PROBLEM DETAILS: Pull each line holding the word "titanium" from the data.

INPUT DATA:
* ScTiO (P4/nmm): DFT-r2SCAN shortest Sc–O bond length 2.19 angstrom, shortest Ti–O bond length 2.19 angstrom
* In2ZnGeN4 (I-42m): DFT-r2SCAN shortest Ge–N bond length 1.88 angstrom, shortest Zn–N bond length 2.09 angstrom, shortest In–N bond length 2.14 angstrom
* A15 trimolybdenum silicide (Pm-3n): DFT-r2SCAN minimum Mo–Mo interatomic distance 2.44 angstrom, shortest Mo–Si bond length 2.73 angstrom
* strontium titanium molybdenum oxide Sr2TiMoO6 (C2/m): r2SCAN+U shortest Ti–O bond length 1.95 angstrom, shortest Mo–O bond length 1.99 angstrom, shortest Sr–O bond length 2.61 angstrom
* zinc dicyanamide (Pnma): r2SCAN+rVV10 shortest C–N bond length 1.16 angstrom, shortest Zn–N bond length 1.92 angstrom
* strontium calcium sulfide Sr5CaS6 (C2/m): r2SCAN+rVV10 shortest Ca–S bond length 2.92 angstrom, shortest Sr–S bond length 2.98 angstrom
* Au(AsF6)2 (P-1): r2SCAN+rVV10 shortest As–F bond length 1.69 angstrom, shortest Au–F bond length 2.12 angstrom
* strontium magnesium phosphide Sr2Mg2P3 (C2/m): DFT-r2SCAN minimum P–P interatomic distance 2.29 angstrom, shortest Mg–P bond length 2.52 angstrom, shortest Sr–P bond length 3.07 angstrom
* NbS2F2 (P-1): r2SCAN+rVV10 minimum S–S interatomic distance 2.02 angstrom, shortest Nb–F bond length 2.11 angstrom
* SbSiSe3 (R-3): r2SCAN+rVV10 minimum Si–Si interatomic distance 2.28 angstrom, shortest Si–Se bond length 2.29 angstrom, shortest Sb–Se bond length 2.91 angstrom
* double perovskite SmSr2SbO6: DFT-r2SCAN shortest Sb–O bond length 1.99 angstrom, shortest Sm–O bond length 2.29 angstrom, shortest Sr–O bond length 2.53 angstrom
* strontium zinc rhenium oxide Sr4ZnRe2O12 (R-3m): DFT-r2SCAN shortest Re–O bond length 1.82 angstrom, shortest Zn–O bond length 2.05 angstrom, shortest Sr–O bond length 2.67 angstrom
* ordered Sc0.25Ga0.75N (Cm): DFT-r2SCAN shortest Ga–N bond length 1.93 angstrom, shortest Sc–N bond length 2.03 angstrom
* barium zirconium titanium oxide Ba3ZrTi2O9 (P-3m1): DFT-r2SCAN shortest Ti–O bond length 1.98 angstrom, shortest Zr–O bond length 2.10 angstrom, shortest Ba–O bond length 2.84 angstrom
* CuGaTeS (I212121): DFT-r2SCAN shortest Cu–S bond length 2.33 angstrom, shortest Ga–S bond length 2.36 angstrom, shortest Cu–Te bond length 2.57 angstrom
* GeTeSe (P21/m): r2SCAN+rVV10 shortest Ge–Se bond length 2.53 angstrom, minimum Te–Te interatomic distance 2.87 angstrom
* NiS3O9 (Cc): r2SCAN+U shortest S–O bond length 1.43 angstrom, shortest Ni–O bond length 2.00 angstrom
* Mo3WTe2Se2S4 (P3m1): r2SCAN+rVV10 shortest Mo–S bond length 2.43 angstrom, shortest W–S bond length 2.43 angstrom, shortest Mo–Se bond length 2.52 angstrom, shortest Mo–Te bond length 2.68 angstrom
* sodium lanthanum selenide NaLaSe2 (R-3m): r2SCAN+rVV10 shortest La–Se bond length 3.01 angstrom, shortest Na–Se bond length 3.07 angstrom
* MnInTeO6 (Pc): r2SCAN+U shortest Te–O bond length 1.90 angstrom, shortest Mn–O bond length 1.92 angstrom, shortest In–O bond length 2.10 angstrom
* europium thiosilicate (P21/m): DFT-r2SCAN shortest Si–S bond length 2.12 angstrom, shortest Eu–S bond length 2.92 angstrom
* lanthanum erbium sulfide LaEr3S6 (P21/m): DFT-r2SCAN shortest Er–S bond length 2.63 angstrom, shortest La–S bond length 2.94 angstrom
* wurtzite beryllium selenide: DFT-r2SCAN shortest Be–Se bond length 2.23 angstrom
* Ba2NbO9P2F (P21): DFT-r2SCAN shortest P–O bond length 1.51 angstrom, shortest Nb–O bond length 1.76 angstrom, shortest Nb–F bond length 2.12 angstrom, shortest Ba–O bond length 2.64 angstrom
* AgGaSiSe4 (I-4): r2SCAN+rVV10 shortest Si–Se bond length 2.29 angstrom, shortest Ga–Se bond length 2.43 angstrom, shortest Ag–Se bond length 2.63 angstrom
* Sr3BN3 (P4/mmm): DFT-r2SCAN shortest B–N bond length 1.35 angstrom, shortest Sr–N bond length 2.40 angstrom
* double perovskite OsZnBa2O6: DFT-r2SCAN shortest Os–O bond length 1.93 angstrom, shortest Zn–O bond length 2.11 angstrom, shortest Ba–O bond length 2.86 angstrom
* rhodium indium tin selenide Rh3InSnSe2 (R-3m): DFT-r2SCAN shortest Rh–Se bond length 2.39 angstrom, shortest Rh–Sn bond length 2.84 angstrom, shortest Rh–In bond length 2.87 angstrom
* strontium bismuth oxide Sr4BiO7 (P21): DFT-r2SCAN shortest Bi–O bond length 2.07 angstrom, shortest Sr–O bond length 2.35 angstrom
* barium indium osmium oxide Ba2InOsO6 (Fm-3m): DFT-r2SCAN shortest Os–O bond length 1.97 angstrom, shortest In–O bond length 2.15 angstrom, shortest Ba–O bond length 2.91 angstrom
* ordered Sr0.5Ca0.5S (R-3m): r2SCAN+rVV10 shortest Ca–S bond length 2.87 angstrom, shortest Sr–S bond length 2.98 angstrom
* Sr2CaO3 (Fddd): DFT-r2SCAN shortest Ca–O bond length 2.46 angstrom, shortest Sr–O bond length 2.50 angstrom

OUTPUT FOR THIS TASK:
* strontium titanium molybdenum oxide Sr2TiMoO6 (C2/m): r2SCAN+U shortest Ti–O bond length 1.95 angstrom, shortest Mo–O bond length 1.99 angstrom, shortest Sr–O bond length 2.61 angstrom
* barium zirconium titanium oxide Ba3ZrTi2O9 (P-3m1): DFT-r2SCAN shortest Ti–O bond length 1.98 angstrom, shortest Zr–O bond length 2.10 angstrom, shortest Ba–O bond length 2.84 angstrom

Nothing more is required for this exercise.